TASK DETAILS: Produce as output only the lines below starting at the line with "¹⁵N 1280 cm-1" and continuing through the line with "frequency 1101 cm-1", each one exactly as written.

━━━ RECORDS TO PROCESS

First-principles data

Crystal  Symmetry  Case  Theory  Remark  Result
clean Si(001)-2×1  -  band of the Si-Si stretch of SiH3 bonded to Si (one mode per cell) at the reacting site after the step Si2H6(g) → Si2H5* + H* (at neighbouring atoms of two dimers in one row (bare Si and bare Ge)), 2.4 nm² cell  r2SCAN+rVV10  the product may have lower forms  harmonic wavenumber 435 cm-1
SiO2(101) (α-cristobalite, 4.9 single silanols/nm²)  -  band of the bend of OH bonded to Si (the lower in wavenumber of 2 such; one mode per cell) at the reacting site before the step Mo(CO)6 → Mo(CO)5* + CO, simulation cell of 1.6 nm²  r2SCAN+rVV10  such values missed their lab check in r2SCAN+rVV10  harmonic wavenumber 906 cm-1; harmonic freq. (deuterated, H → D) 661 cm-1
beta-silicon nitride  P6_3/m  C-vacancy pair (CSi–VN), charge +3, Cs symmetry, local vibrational mode: the highest of 2, mainly a stretch of N-C  r²SCAN  -  harmonic wavenumber 1289 cm-1; harmonic wavenumber ν̃ with the defect's carbon-12 atom replaced by carbon-13 1258 cm-1; harmonic vibrational frequency with one ¹⁴N atom 1.38 Å from the defect's C replaced by ¹⁵N 1280 cm-1
gaseous TaOI⁺  -  doublet, cation of: iodooxotantalum  ωB97X-D3(BJ)  -  harmonic wavenumber of normal mode 1 of 3 in order of increasing frequency 192 cm-1; harmonic wavenumber of normal mode 2 of 3 in order of increasing frequency 271 cm-1; harmonic wavenumber of normal mode 3 of 3 in order of increasing frequency 1101 cm-1
gaseous CoHF2⁺  -  quartet, rearranged, cation of: difluorohydridocobalt  ωB97X-D3(BJ)  -  harmonic wavenumber of normal mode 1 of 6 in order of increasing frequency 76 cm-1; harmonic wavenumber of normal mode 2 of 6 in order of increasing frequency 109 cm-1; harmonic wavenumber of normal mode 3 of 6 in order of increasing frequency 345 cm-1; harmonic wavenumber of normal mode 4 of 6 in order of increasing frequency 406 cm-1; harmonic wavenumber of normal mode 5 of 6 in order of increasing frequency 773 cm-1; harmonic wavenumber of normal mode 6 of 6 in order of increasing frequency 3861 cm-1
4H-silicon carbide  P6_3mc  As-C pair (AsSi–CSi), 4H polytype, charge +1, C1 symmetry, local vibrational mode: the highest of 6 found about its light atoms, mostly of atoms other than the defect's C, in a phonon gap  r²SCAN  its lab check passed, but had no case like this; the defect has a further local mode, which wasn't calculated  harmonic wavenumber 717 cm-1
α-Al2O3  R-3c  C on Al's site next to Zn on Al's site, charge 0, C1 symmetry, local vibrational mode: the 2nd highest of 3  HSE06 at r2SCAN's lattice  its lab check passed, but had no case like this  harmonic wavenumber 1404 cm-1
monoclinic hafnia  -  In-N pair (InHf–NO), charge +1, at a 3-fold site of O, C1 symmetry, local vibrational mode: the only one, mainly a stretch of O-N  PBEsol at r2SCAN's lattice  its lab check passed, but had no case like this  harmonic wavenumber 979 cm-1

━━━━━━

ANSWER SECTION:
beta-silicon nitride  P6_3/m  C-vacancy pair (CSi–VN), charge +3, Cs symmetry, local vibrational mode: the highest of 2, mainly a stretch of N-C  r²SCAN  -  harmonic wavenumber 1289 cm-1; harmonic wavenumber ν̃ with the defect's carbon-12 atom replaced by carbon-13 1258 cm-1; harmonic vibrational frequency with one ¹⁴N atom 1.38 Å from the defect's C replaced by ¹⁵N 1280 cm-1
gaseous TaOI⁺  -  doublet, cation of: iodooxotantalum  ωB97X-D3(BJ)  -  harmonic wavenumber of normal mode 1 of 3 in order of increasing frequency 192 cm-1; harmonic wavenumber of normal mode 2 of 3 in order of increasing frequency 271 cm-1; harmonic wavenumber of normal mode 3 of 3 in order of increasing frequency 1101 cm-1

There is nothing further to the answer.